- Activity
Whenever a line below holds the word "remark", count it once; report the total and nothing else.

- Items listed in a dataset
================

First-principles data

Task: estimate the PET-MAD-S 1.6 (machine-learned potential) result for the (010) facet of Pt1 Sr2 Zn1 [Amm2] (t_film = 8.9 Å).
Answer: E_surf 0.7 J/m2

Task: estimate the BEEF-vdW result for the (100) facet of Mg1 Pd5 Zn2 [I4/mmm] (t_film = 8.2 Å) (remark: doubtful: it includes the strain energy of another functional's geometry).
Answer: E_surf 1.3 J/m2

Q: What does DFT-HSE06 give for the (100) facet of Al1 La1 Pt1 Si2 [I4mm] (t_film = 10.9 Å) (remark: doubtful: it includes the strain energy of another functional's geometry)?
A: The E_surf is 1.1 J/m2.

Task: estimate the DFT-PBEsol result for the (110) facet of Ca1 Sc4 Zn5 [P4/mmm] (t_film = 4.7 Å).
Answer: E_surf 1.3 J/m2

================

- Answer box
2